EXERCISE REQUIREMENTS
Using the material below, return exactly the lines between the one holding "Ir 5.439 0 24.411" and the one holding "Relaxed surfaces of SrZrGe2O7 (P21/c)", inclusive, and no others.

RECORDS SHOWN
--*--

Ir 4.079 -2.355 24.411
Ir 6.798 -2.354 24.411
Ir 0.001 0.001 24.411
Ir 2.719 0.001 24.411
Ir 5.439 0 24.411
Ir 1.36 2.355 24.411
Ir 4.079 2.355 24.411
Ir 6.798 2.355 24.411
Ir 0.001 4.71 24.411
Ir 2.719 4.71 24.411
Ir 5.438 4.709 24.411
Ir 1.36 7.064 24.411
Ir 6.798 -3.924 26.639
Ir 2.719 -1.568 26.639
Ir 5.438 -1.568 26.64
Ir 1.36 0.787 26.637
Ir 4.079 0.786 26.639
Ir 6.798 0.786 26.64
Ir 0.001 3.141 26.64
Ir 2.72 3.141 26.64
Ir 5.439 3.141 26.64
Ir 1.36 5.495 26.64
Ir 4.079 5.496 26.64
Ir 0.001 7.85 26.639
Ir 4.079 -2.353 28.868
Ir 6.798 -2.353 28.867
Ir 0.001 0.002 28.869
Ir 2.719 0.002 28.869
Ir 5.438 0.002 28.868
Ir 1.36 2.355 28.866
Ir 4.079 2.357 28.867
Ir 6.798 2.357 28.868
Ir 0.001 4.711 28.869
Ir 2.719 4.711 28.869
Ir 5.439 4.711 28.868
Ir 1.36 7.065 28.868
Ir 5.439 -3.136 31.073
Ir 1.36 -0.781 31.075
Ir 4.08 -0.783 31.079
Ir 6.798 -0.782 31.076
Ir 0.001 1.573 31.075
Ir 2.719 1.573 31.075
Ir 5.438 1.573 31.073
Ir 1.36 3.928 31.076
Ir 4.079 3.928 31.076
Ir 6.797 3.927 31.079
Ir 0.001 6.281 31.076
Ir 2.719 6.281 31.076
Ir 6.798 -3.921 33.298
Ir 2.72 -1.565 33.298
Ir 5.434 -1.564 33.295
Ir 1.36 0.787 33.299
Ir 4.079 0.788 33.298
Ir 6.797 0.79 33.298
Ir 0.001 3.144 33.296
Ir 2.719 3.144 33.296
Ir 5.443 3.145 33.295
Ir 1.36 5.504 33.306
Ir 4.08 5.499 33.298
Ir 0 7.854 33.298
Ir 8.154 -4.704 35.521
Ir 4.078 -2.352 35.522
Ir 6.787 -2.343 35.499
Ir 2.723 0.006 35.521
Ir 5.436 0.003 35.524
Ir 8.156 0 35.52
Ir 1.36 2.361 35.501
Ir 4.09 2.366 35.499
Ir 6.799 2.357 35.522
Ir 2.721 4.709 35.52
Ir 5.441 4.713 35.524
Ir 1.36 7.061 35.507

Relaxed surfaces of SrZrGe2O7 (P21/c)

Miller indices refer to the conventional cell with roughly a = 7.9 Å, b = 8.2 Å, c = 10.3 Å, beta = 112.0°. A slab's termination, or an adsorbate's site, needn't be the most stable one. Unless it was free, the lattice is the bulk crystal's, which may come from another functional.

A (011) slab (16 Ge, 56 O, 8 Sr and 8 Zr atoms), relaxed in r2SCAN+rVV10 with the first 36 atoms held:
88
Lattice="7.9687 0 0 3.7459 12.5761 0 0 0 28.5468" pbc="T T F"
O 6.992 9.963 11.985
Ge 3.685 2.648 12.195
O 8.717 7.715 12.434
Ge 6.823 2.858 12.455
O 3.177 6.783 12.674
Ge 10.379 8.334 12.689
Zr 6.831 11.911 12.7
Zr 4.958 5.739 12.841
O 5.841 7.556 12.752
Sr 9.154 5.194 12.921
Ge 7.241 8.549 12.946
O 6.659 4.513 13.016
O 3.557 4.109 13.175
Sr 11.027 11.727 13.219
O 3.243 1.369 13.28
O 7.073 1.641 13.656
O 8.532 11.502 13.869
O 5.43 11.268 14.234
O 10.507 9.014 14.312
O 7.405 8.779 14.678
O 5.119 6.064 14.891
O 8.948 6.336 15.266
Sr 4.91 8.554 15.328
O 8.634 3.596 15.372
O 5.532 3.192 15.531
Sr 3.038 2.511 15.626
Ge 8.696 11.732 15.601
Zr 7.234 1.966 15.706
O 6.351 0.149 15.795
Zr 9.107 8.37 15.847
O 1.046 0.922 15.872
Ge 5.558 11.947 15.858
Ge 5.368 4.847 16.092
O 7.22 12.567 16.113
Ge 8.507 5.057 16.352
O 8.946 10.318 16.562
O 5.074 5.459 8.098
O 8.621 4.74 8.354
O 5.249 0.984 8.657
Sr 5.148 3.306 9.146
O 9.787 7.698 9.097
O 0.882 1.356 9.237
O 9.31 10.602 9.236
Ge 8.747 6.275 9.297
O 4.389 10.913 9.316
Ge 5.422 6.524 9.366
O 7.173 7.124 9.431
O 4.714 8.17 9.422
Zr 2.966 9.313 9.54
Sr 6.778 9.726 9.585
Zr 1.23 3.323 9.746
Ge 9.118 12.317 9.793
Ge 4.258 12.484 10.142
O 3.012 2.941 10.587
O 9.349 5.327 10.636
O 5.203 5.524 10.814
O 10.578 12.536 10.83
O 7.773 12.226 10.929
O 8.14 2.979 11.35
O 2.878 9.542 11.542
O 5.35 2.466 11.568
O 5.062 12.269 11.689
O 2.907 8.012 16.858
O 6.842 5.239 16.979
O 5.091 10.739 17.004
O 4.052 4.726 17.196
O 8.164 8.055 17.618
O 6.988 2.181 17.733
O 5.36 7.745 17.716
O 2.842 2.378 17.911
O 9.18 4.764 17.96
Ge 3.71 7.797 18.405
Zr 2.993 4.382 18.801
Ge 6.819 7.964 18.753
Sr 9.159 10.555 18.962
Zr 5.003 10.968 19.006
O 5.018 0.581 19.116
O 11.223 12.112 19.125
Ge 6.769 1.181 19.181
O 3.58 9.368 19.231
Ge 3.445 1.43 19.25
O 3.34 6.349 19.31
O 6.628 9.679 19.31
O 2.404 0.007 19.45
Sr 7.044 4.399 19.401
O 6.943 6.721 19.89
O 3.57 2.965 20.193
O 7.117 2.246 20.449

A (100) slab (16 Ge, 56 O, 8 Sr and 8 Zr atoms), relaxed in r2SCAN+rVV10:
88
Lattice="7.9853 0 0 0 10.4128 0 0 0 29.8987" pbc="T T F"
O 0.53 1.868 7.668
O 3.463 7.074 7.668
O 3.276 2.277 8.683
Ge 1.541 2.713 8.714
O 0.716 7.483 8.683
Ge 2.452 7.919 8.714
O 1.564 4.466 8.972
Sr 4.168 5.194 8.985
O 2.429 9.673 8.972
Sr 7.81 10.4 8.985
O 6.761 4.15 9.525
O 5.217 9.357 9.525
Zr 3.938 0.575 9.571
Zr 0.054 5.782 9.571
O 5.814 1.481 9.849
O 6.164 6.687 9.849
O 1 1.887 10.29
O 2.993 7.093 10.29
Ge 6.044 3.014 10.626
Ge 5.934 8.22 10.626
O 4.559 3.793 11.178
O 7.419 9 11.178
O 3.361 0.906 11.433
O 0.632 6.112 11.433
Ge 1.84 1.777 11.818
Ge 2.152 6.983 11.818
O 6.972 2.788 12.139
O 5.006 7.995 12.139
O 2.092 3.298 12.595
O 1.901 8.504 12.595
O 1.123 0.693 12.952
O 2.869 5.899 12.952
Zr 3.916 4.166 13.13
Zr 0.076 9.373 13.13
O 6.335 0.151 13.42
O 5.643 5.357 13.42
Sr 0.195 4.715 13.492
Sr 3.798 9.921 13.492
Ge 6.39 1.879 13.577
Ge 5.588 7.085 13.577
O 4.696 2.293 13.882
O 7.282 7.499 13.882
O 7.353 2.708 14.754
O 4.625 7.914 14.754
O 3.36 4.312 15.145
O 0.633 9.518 15.145
O 0.703 4.726 16.017
O 3.289 9.933 16.017
Ge 2.397 5.14 16.321
Ge 1.596 10.347 16.321
Sr 4.188 2.305 16.407
Sr 7.79 7.511 16.407
O 1.65 1.662 16.479
O 2.343 6.868 16.479
Zr 7.909 2.853 16.769
Zr 4.069 8.059 16.769
O 6.862 1.12 16.947
O 5.116 6.326 16.947
O 6.084 3.722 17.304
O 5.893 8.928 17.304
O 2.979 4.231 17.76
O 1.014 9.437 17.76
Ge 6.145 0.036 18.081
Ge 5.833 5.242 18.081
O 4.624 0.907 18.466
O 7.354 6.113 18.466
O 0.566 3.226 18.72
O 3.426 8.432 18.72
Ge 2.051 4.005 19.273
Ge 1.942 9.212 19.273
O 4.993 5.133 19.608
O 6.985 10.339 19.608
O 2.172 0.332 20.05
O 1.821 5.538 20.05
Zr 4.047 1.238 20.328
Zr 7.931 6.444 20.328
O 2.769 2.869 20.373
O 1.224 8.075 20.373
Sr 0.175 1.826 20.913
O 5.557 2.553 20.927
Sr 3.817 7.032 20.913
O 6.421 7.759 20.927
Ge 5.534 4.307 21.185
O 7.269 4.742 21.216
Ge 6.444 9.513 21.185
O 4.709 9.949 21.216
O 4.523 5.151 22.231
O 7.455 10.358 22.231

A (12-2) slab (32 Ge, 112 O, 16 Sr and 16 Zr atoms), relaxed in r2SCAN+rVV10 with the first 74 atoms held:
176
Lattice="13.1222 0 0 3.7133 15.1407 0 0 0 28.7669" pbc="T T F"
Zr 9.364 4.903 11.916
O 3.366 0.23 12.021
Zr 2.914 4.876 12.058
O 7.371 5.166 12.131
Sr 10.732 12.173 12.11
O 13.022 13.411 12.129
O 3.072 2.817 12.226
Ge 7.827 13.794 12.323
Ge 12.69 4.332 12.369
Ge 6.019 6.212 12.385
O 4.642 9.506 12.358
Sr 4.405 12.116 12.411
O 12.688 8.154 12.475
O 10.054 6.783 12.564
O 10.971 0.55 12.654
O 4.736 5.233 13.001
O 9.366 14.14 13.092
Sr 15.015 8.808 13.244
O 6.732 12.769 13.181
Ge 3.017 1.451 13.286
Ge 11.593 7.129 13.332
O 14.778 11.418 13.297
Ge 13.401 14.712 13.27
O 12.634 2.965 13.429
O 8.336 0.617 13.525
O 6.398 7.512 13.526
Sr 8.688 8.75 13.545
Zr 12.792 0.907 13.597
O 12.341 5.553 13.634
Zr 6.342 0.88 13.739
O 9.487 4.228 13.923
Ge 5.329 8.91 13.87
O 2.241 4.815 13.964
O 3.478 13.976 13.953
O 1.665 1.062 14.302
O 4.381 1.544 14.402
O 6.835 2.779 14.404
O 6.597 9.978 14.363
O 9.051 11.213 14.365
O 11.767 11.695 14.465
O 11.191 7.942 14.803
O 3.945 8.529 14.843
O 13.668 13.922 14.814
Ge 8.103 3.848 14.897
Zr 7.089 11.878 15.027
O 14.214 7.205 15.133
Sr 4.743 4.007 15.222
O 7.034 5.245 15.241
Zr 13.762 11.85 15.17
O 5.096 12.14 15.242
O 13.92 9.792 15.338
Ge 1.839 5.628 15.435
O 11.776 1.34 15.47
Sr 11.539 3.949 15.523
Ge 10.415 11.306 15.481
Ge 3.745 13.186 15.497
O 10.413 15.129 15.586
O 7.779 13.757 15.675
O 8.696 7.524 15.766
O 15.583 12.208 16.113
O 3.378 5.974 16.203
O 13.867 4.603 16.292
Sr 9.027 0.642 16.356
O 8.79 3.251 16.408
Ge 7.413 6.545 16.382
Ge 13.864 8.426 16.398
Ge 9.318 14.104 16.444
O 10.36 9.94 16.541
O 6.061 7.591 16.636
O 4.123 14.487 16.638
Sr 2.7 0.584 16.657
Zr 10.517 7.881 16.709
O 10.066 12.527 16.745
Zr 4.068 7.854 16.851
O 4.867 5.69 7.875
O 11.089 5.481 7.955
O 10.205 14.277 8.046
O 2.331 3.927 8.232
O 3.909 12.715 8.242
O 6.957 12.975 8.444
Ge 3.424 5.195 8.598
O 9.546 8.108 8.623
O 13.37 13.771 8.595
O 9.153 10.905 8.787
Sr 13.313 5.043 8.859
O 2.179 6.544 8.913
Ge 10.371 6.561 9.045
Zr 8.968 12.852 8.976
Zr 15.319 13.416 9.009
Ge 11.68 14.224 9.048
O 1.881 1.061 9.201
Ge 5.431 12.601 9.165
Sr 6.667 5.227 9.305
O 6.362 2.838 9.404
O 12.239 0.043 9.512
O 3.932 8.69 9.545
Ge 9.141 9.424 9.723
Sr 3.862 2.222 9.816
O 8.341 0.631 9.889
O 11.831 7.206 9.9
O 10.975 12.918 9.962
O 9.151 5.774 10.056
Ge 2.57 7.759 10.107
O 5.424 11.12 10.109
Ge 0.829 0.261 10.212
O 3.917 4.694 10.299
O 14.365 8.884 10.329
Zr 5.559 9.125 10.548
O 4.987 13.695 10.546
Sr 10.698 1.76 10.577
Ge 7.335 2.027 10.559
O 7.623 9.189 10.567
Zr 12.379 8.932 10.694
O 15.32 12.411 10.735
O 5.77 7.071 10.89
O 8.37 12.988 10.872
O 10.387 9.625 10.978
O 8.718 2.994 11.125
O 11.281 4.143 11.325
O 14.018 4.705 11.336
O 12.798 10.897 11.293
O 0.341 0.985 11.712
O 2.73 7.006 11.699
O 6.236 1.431 11.772
Ge 14.017 11.976 11.819
Ge 12.537 0.782 16.948
O 7.196 11.327 16.995
O 10.701 5.752 17.067
O 13.091 11.772 17.054
O 12.536 8.052 17.43
O 2.151 8.615 17.442
O 0.634 1.86 17.473
O 4.714 9.763 17.642
O 3.045 3.132 17.789
O 7.662 5.687 17.877
O 8.775 14.91 17.895
O 11.234 0.347 18.032
Zr 1.053 3.825 18.073
O 5.809 3.568 18.199
Zr 7.873 3.632 18.219
Ge 6.096 10.73 18.208
Sr 2.734 10.997 18.19
O 12.158 14.203 18.221
O 12.189 3.874 18.438
O 9.515 8.064 18.468
Ge 12.602 12.497 18.555
O 8.008 1.637 18.657
Ge 10.861 4.998 18.66
O 4.281 6.983 18.71
O 6.17 14.98 18.805
O 1.601 5.551 18.867
O 5.091 12.126 18.877
Ge 4.291 3.333 19.044
Sr 9.57 10.536 18.951
O 9.5 4.067 19.222
O 14.315 12.714 19.255
O 7.07 9.919 19.362
Sr 6.765 7.53 19.462
Ge 8.001 0.156 19.601
O 11.551 11.696 19.566
Ge 3.061 6.196 19.721
Ge 5.466 13.674 19.719
Zr 14.948 14.482 19.758
Zr 8.177 15.046 19.79
O 11.253 6.213 19.854
Sr 13.241 7.714 19.908
O 4.279 1.853 19.98
O 3.886 4.65 20.143
Ge 10.008 7.563 20.168
O 3.775 14.127 20.172
O 10.188 14.923 20.323
O 9.523 0.042 20.525
O 11.1 8.831 20.535
O 6.94 13.621 20.721
O 2.343 7.276 20.811
O 8.565 7.067 20.892

A (110) slab (16 Ge, 56 O, 8 Sr and 8 Zr atoms), relaxed in r2SCAN+rVV10 with the first 32 atoms held:
88
Lattice="10.4128 0 0 -2.8667 10.9109 0 0 0 27.0432" pbc="T T F"
O 0.112 1.927 11.286
Ge 1.836 2.038 11.444
Sr 2.342 5.59 12.064
O 4.29 7.317 12.122
Zr 8.087 5.841 12.184
Zr 9.345 0.46 12.263
O 7.468 1.558 12.303
Sr 4.677 0.561 12.522
Ge -1.149 9.069 12.529
Ge 4.057 9.011 12.583
O -2.254 10.373 12.784
O 2.67 2.087 12.959
O 6.407 5.25 13.142
O 5.556 9.701 13.096
O -1.951 7.653 13.185
O 0.349 9.532 13.253
O 9.01 4.891 13.79
O 3.803 4.722 13.947
O 0.897 6.77 13.858
O 2.952 9.173 13.902
O 9.556 1.425 14.084
O 1.2 4.05 14.259
Sr 7.548 2.951 14.522
Ge 0.095 5.354 14.514
Ge 5.302 5.412 14.46
O 4.757 1.954 14.74
Zr 2.881 3.053 14.78
O 5.069 7.106 14.921
Zr 1.272 8.582 14.86
Sr 7.017 8.833 14.98
Ge -0.023 1.474 15.599
O 1.701 1.585 15.757
O 6.349 10.62 7.658
O 3.772 2.094 8.242
O 1.418 0.284 8.491
Ge 3.045 0.522 8.789
O -0.761 6.631 8.754
O 1.141 9.993 8.812
O 3.719 10.767 8.769
Ge 8.266 0.28 8.913
Sr 7.791 9.143 8.864
O 8.121 2.066 9.384
O 4.541 7.952 9.357
Zr 2.854 9.142 9.478
Sr -0.513 4.056 9.575
Zr 4.02 3.286 9.777
O 4.435 5.232 10.189
Ge -0.02 7.225 10.171
O 1.715 7.465 10.256
O 6.111 10.562 10.441
O 3.121 1.144 10.578
O 2.148 3.596 10.574
Ge 5.134 6.835 10.552
O 5.498 2.497 10.795
O 6.85 6.869 10.759
O -0.896 8.697 10.799
Ge 7.249 2.529 10.857
O 7.955 4.102 11.028
O -0.332 5.87 11.328
O 3.188 9.848 11.316
O 6.171 4.575 15.727
O -0.722 8.553 15.715
O 1.404 10.321 16.015
Ge 4.977 0.983 16.186
O 6.728 1.015 16.249
O -0.158 5.726 16.244
O 2.509 7.554 16.284
O 9.104 2.369 16.465
Ge 4.225 7.588 16.491
O 7.211 10.827 16.469
O 3.248 3.861 16.603
O 7.644 6.958 16.788
Ge -1.034 7.198 16.872
O 4.924 9.191 16.854
Zr 8.206 0.226 17.266
Sr -0.541 10.367 17.468
Zr 6.505 5.281 17.565
O 4.105 1.446 17.659
O 4.817 6.472 17.686
Ge 3.96 3.233 18.13
O 8.218 4.43 18.231
Sr 1.568 5.28 18.179
Ge 9.181 2.99 18.254
O 5.64 3.656 18.275
O -0.293 7.792 18.289
O 0.395 3.228 18.552
O 8.453 1.418 18.801
O 3.01 3.803 19.386

A (121) slab (32 Ge, 112 O, 16 Sr and 16 Zr atoms), relaxed in r2SCAN+rVV10 with the first 94 atoms held:
176
Lattice="13.2662 0 0 -3.3865 14.8378 0 0 0 30.1652" pbc="T T F"
O 8.501 3.242 11.907
Zr 2.098 5.79 11.873
O 6.644 10.993 11.882
O 10.725 1.146 11.976
O 9.195 8.233 12.002
Ge -2.849 12.501 12.013
Zr 0.476 13.436 12.011
O 5.866 8.353 12.238
O 3.197 3.972 12.337
Sr 6.757 13.497 12.398
O 1.917 12.112 12.518
O 0.541 4.626 12.588
O 3.832 10.104 12.592
O 5.694 2.864 12.728
Ge 12.093 4.408 12.672
O -1.228 12.397 12.678
O 7.737 0.348 12.829
O 9.184 13.138 13.043
O 10.989 5.604 13.273
O 5.276 5.735 13.332
Sr 1.413 2.346 13.359
Ge 4.623 4.066 13.372
O 1.152 9.454 13.383
Zr 5.731 9.976 13.437
Ge 2.413 10.697 13.378
Ge 10.89 1.658 13.647
Zr 7.573 2.38 13.587
O 12.151 2.902 13.641
O 8.027 6.62 13.693
Ge 8.68 8.289 13.653
Sr -1.376 10.009 13.665
O 2.314 6.752 13.751
O 0.732 14.056 13.982
O 5.566 12.007 14.196
O 7.609 9.492 14.297
O -2.122 14.797 14.347
O 9.471 2.252 14.432
O -0.504 7.73 14.436
Ge 1.21 7.947 14.353
O 11.386 0.244 14.506
Sr 3.159 13.696 14.626
O 10.106 8.384 14.688
O 7.437 4.002 14.787
O 4.108 4.123 15.022
O 2.578 11.21 15.048
Zr 9.441 13.757 15.014
Ge -0.501 14.692 15.011
O 6.659 1.362 15.143
O 4.802 9.113 15.117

--*--

REPLY TO THE EXERCISE
Ir 5.439 0 24.411
Ir 1.36 2.355 24.411
Ir 4.079 2.355 24.411
Ir 6.798 2.355 24.411
Ir 0.001 4.71 24.411
Ir 2.719 4.71 24.411
Ir 5.438 4.709 24.411
Ir 1.36 7.064 24.411
Ir 6.798 -3.924 26.639
Ir 2.719 -1.568 26.639
Ir 5.438 -1.568 26.64
Ir 1.36 0.787 26.637
Ir 4.079 0.786 26.639
Ir 6.798 0.786 26.64
Ir 0.001 3.141 26.64
Ir 2.72 3.141 26.64
Ir 5.439 3.141 26.64
Ir 1.36 5.495 26.64
Ir 4.079 5.496 26.64
Ir 0.001 7.85 26.639
Ir 4.079 -2.353 28.868
Ir 6.798 -2.353 28.867
Ir 0.001 0.002 28.869
Ir 2.719 0.002 28.869
Ir 5.438 0.002 28.868
Ir 1.36 2.355 28.866
Ir 4.079 2.357 28.867
Ir 6.798 2.357 28.868
Ir 0.001 4.711 28.869
Ir 2.719 4.711 28.869
Ir 5.439 4.711 28.868
Ir 1.36 7.065 28.868
Ir 5.439 -3.136 31.073
Ir 1.36 -0.781 31.075
Ir 4.08 -0.783 31.079
Ir 6.798 -0.782 31.076
Ir 0.001 1.573 31.075
Ir 2.719 1.573 31.075
Ir 5.438 1.573 31.073
Ir 1.36 3.928 31.076
Ir 4.079 3.928 31.076
Ir 6.797 3.927 31.079
Ir 0.001 6.281 31.076
Ir 2.719 6.281 31.076
Ir 6.798 -3.921 33.298
Ir 2.72 -1.565 33.298
Ir 5.434 -1.564 33.295
Ir 1.36 0.787 33.299
Ir 4.079 0.788 33.298
Ir 6.797 0.79 33.298
Ir 0.001 3.144 33.296
Ir 2.719 3.144 33.296
Ir 5.443 3.145 33.295
Ir 1.36 5.504 33.306
Ir 4.08 5.499 33.298
Ir 0 7.854 33.298
Ir 8.154 -4.704 35.521
Ir 4.078 -2.352 35.522
Ir 6.787 -2.343 35.499
Ir 2.723 0.006 35.521
Ir 5.436 0.003 35.524
Ir 8.156 0 35.52
Ir 1.36 2.361 35.501
Ir 4.09 2.366 35.499
Ir 6.799 2.357 35.522
Ir 2.721 4.709 35.52
Ir 5.441 4.713 35.524
Ir 1.36 7.061 35.507

Relaxed surfaces of SrZrGe2O7 (P21/c)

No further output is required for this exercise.